**INSTRUCTIONS TO FOLLOW:**
The lines below starting at the line containing "O 1.392 9.193 14.518" and ending at the line containing "Sr 0 14.934 16.47" are to be repeated exactly, with both ends kept and nothing else added.

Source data

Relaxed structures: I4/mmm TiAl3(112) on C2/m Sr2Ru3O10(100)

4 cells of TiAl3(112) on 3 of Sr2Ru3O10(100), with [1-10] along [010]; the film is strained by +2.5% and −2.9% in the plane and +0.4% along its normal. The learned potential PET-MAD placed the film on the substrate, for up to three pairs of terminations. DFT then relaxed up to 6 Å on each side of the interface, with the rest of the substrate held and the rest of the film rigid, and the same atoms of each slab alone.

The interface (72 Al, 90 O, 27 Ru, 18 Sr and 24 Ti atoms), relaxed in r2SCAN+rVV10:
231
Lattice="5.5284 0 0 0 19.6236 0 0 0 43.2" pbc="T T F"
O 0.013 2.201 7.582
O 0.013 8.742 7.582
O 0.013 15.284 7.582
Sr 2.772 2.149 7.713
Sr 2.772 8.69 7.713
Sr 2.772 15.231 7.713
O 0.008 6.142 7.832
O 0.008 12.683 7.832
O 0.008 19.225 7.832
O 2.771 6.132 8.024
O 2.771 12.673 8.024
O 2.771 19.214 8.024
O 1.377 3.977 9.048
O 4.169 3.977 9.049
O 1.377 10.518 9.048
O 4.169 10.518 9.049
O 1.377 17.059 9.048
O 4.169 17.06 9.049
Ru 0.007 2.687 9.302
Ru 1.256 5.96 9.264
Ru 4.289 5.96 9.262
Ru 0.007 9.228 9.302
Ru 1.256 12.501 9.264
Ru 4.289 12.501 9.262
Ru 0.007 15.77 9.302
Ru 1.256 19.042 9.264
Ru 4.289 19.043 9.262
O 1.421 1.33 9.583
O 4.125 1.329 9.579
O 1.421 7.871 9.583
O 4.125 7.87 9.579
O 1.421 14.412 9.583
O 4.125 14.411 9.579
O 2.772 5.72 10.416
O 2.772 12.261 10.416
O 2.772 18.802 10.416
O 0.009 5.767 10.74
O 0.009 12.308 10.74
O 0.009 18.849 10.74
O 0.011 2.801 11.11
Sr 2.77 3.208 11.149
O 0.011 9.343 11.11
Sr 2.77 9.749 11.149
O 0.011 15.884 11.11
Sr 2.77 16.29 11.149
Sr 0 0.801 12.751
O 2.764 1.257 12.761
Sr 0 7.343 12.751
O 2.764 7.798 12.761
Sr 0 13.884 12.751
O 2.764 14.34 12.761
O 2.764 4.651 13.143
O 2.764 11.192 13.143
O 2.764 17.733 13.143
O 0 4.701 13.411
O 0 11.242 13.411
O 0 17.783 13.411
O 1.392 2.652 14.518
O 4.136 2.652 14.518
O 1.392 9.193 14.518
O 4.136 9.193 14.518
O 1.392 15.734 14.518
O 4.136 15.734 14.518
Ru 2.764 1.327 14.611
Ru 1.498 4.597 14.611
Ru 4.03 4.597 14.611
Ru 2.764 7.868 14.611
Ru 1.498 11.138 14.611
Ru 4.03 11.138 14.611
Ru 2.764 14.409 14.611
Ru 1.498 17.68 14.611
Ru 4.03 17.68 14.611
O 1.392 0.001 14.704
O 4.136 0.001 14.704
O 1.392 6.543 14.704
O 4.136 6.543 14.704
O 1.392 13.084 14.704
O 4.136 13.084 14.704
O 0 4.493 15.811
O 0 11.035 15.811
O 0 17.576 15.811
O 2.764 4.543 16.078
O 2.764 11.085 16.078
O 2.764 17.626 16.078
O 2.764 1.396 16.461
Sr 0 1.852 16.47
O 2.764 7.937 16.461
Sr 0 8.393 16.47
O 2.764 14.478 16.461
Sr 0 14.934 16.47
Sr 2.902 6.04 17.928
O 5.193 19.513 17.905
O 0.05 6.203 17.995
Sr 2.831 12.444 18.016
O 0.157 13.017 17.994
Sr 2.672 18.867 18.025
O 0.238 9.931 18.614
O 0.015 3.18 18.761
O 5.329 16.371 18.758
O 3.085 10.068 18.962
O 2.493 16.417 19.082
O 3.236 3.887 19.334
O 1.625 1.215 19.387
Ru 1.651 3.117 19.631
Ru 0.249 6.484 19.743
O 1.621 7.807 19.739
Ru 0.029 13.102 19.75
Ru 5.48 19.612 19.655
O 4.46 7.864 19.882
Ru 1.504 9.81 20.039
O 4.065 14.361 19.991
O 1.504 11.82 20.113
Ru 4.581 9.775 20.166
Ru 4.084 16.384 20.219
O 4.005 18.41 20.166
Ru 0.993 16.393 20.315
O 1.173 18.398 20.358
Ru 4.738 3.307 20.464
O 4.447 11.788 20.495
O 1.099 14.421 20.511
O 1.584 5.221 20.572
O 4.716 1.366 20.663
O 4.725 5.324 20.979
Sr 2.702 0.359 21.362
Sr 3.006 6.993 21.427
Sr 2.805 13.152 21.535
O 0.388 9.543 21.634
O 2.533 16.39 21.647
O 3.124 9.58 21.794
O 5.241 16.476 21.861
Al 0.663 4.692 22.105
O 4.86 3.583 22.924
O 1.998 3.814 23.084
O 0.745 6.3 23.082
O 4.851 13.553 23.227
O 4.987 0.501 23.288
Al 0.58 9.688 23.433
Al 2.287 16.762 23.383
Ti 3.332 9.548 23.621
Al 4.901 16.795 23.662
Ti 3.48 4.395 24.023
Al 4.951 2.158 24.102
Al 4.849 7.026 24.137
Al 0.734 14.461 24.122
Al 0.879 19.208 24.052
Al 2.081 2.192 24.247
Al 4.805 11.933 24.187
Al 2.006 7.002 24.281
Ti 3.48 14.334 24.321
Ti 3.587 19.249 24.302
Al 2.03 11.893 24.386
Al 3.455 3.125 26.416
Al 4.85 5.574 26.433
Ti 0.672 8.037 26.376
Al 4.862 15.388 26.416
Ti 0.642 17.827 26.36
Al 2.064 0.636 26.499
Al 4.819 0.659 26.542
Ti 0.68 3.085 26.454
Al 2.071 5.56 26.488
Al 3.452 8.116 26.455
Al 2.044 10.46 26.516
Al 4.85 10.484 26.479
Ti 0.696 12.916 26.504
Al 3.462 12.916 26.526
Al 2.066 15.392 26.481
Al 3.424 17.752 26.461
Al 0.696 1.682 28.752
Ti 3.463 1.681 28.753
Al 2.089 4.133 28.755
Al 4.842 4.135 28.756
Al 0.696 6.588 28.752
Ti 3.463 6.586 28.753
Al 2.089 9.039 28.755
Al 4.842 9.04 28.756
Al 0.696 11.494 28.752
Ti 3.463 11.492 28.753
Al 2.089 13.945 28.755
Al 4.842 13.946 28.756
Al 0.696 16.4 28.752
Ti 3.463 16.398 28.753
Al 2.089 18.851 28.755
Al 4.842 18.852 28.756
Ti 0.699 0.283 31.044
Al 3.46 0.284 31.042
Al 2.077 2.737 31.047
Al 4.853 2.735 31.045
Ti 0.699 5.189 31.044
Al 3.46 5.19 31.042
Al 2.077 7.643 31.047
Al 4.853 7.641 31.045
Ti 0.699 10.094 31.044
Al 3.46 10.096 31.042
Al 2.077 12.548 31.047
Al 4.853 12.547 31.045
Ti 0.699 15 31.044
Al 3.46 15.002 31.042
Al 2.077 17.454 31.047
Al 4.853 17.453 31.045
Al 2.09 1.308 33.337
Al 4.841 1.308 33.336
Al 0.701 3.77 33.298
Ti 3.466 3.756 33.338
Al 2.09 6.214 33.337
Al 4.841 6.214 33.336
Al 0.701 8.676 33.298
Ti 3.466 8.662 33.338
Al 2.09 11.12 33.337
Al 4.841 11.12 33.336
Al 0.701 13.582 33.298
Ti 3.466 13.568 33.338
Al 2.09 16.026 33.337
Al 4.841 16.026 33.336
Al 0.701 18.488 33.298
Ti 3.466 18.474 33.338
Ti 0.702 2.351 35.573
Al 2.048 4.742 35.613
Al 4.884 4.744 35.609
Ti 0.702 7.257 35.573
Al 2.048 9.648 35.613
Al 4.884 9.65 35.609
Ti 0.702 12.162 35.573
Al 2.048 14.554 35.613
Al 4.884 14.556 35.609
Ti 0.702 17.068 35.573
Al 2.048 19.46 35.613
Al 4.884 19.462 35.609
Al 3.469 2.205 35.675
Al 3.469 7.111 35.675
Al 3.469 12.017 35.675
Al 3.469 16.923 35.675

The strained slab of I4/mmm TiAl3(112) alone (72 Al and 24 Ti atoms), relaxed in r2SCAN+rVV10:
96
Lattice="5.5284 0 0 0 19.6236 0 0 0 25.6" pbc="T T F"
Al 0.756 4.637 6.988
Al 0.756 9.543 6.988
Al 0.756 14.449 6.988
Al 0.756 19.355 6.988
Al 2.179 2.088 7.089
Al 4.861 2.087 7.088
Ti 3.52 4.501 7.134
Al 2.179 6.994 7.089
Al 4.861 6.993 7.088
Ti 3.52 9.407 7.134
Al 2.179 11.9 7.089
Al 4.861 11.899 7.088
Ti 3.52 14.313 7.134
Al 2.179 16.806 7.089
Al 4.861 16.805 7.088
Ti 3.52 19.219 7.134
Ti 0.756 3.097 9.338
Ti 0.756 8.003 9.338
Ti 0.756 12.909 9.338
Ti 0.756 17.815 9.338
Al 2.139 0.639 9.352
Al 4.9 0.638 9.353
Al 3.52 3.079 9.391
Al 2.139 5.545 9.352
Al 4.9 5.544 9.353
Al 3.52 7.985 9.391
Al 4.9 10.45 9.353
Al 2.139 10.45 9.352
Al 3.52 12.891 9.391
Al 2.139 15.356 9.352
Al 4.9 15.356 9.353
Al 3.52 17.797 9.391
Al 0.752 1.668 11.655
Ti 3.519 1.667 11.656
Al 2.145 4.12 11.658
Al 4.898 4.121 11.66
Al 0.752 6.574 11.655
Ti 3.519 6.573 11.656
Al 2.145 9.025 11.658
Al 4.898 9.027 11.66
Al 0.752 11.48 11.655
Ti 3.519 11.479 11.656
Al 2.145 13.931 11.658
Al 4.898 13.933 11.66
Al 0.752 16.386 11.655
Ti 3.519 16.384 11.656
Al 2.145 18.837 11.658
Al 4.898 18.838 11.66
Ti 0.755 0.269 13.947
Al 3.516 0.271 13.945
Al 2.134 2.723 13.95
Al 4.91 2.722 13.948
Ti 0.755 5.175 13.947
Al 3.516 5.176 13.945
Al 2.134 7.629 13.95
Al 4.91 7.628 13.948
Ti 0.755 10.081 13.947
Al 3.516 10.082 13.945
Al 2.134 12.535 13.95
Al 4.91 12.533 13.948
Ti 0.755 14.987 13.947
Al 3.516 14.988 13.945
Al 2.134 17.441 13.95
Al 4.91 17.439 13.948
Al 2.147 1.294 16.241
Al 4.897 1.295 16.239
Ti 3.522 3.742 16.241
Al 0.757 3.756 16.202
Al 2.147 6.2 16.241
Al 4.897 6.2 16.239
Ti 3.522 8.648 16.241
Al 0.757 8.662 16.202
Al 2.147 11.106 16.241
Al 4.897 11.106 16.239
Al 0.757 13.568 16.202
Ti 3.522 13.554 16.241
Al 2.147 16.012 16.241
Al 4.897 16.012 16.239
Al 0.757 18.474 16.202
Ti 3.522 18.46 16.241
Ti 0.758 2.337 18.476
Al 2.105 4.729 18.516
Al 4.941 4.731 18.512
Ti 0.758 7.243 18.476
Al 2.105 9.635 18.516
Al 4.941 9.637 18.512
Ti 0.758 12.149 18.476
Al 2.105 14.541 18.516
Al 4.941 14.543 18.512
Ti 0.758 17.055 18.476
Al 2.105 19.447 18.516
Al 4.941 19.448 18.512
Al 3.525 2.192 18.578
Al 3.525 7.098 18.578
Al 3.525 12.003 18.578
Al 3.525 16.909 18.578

**ANSWER FOR THIS EXERCISE:**
O 1.392 9.193 14.518
O 4.136 9.193 14.518
O 1.392 15.734 14.518
O 4.136 15.734 14.518
Ru 2.764 1.327 14.611
Ru 1.498 4.597 14.611
Ru 4.03 4.597 14.611
Ru 2.764 7.868 14.611
Ru 1.498 11.138 14.611
Ru 4.03 11.138 14.611
Ru 2.764 14.409 14.611
Ru 1.498 17.68 14.611
Ru 4.03 17.68 14.611
O 1.392 0.001 14.704
O 4.136 0.001 14.704
O 1.392 6.543 14.704
O 4.136 6.543 14.704
O 1.392 13.084 14.704
O 4.136 13.084 14.704
O 0 4.493 15.811
O 0 11.035 15.811
O 0 17.576 15.811
O 2.764 4.543 16.078
O 2.764 11.085 16.078
O 2.764 17.626 16.078
O 2.764 1.396 16.461
Sr 0 1.852 16.47
O 2.764 7.937 16.461
Sr 0 8.393 16.47
O 2.764 14.478 16.461
Sr 0 14.934 16.47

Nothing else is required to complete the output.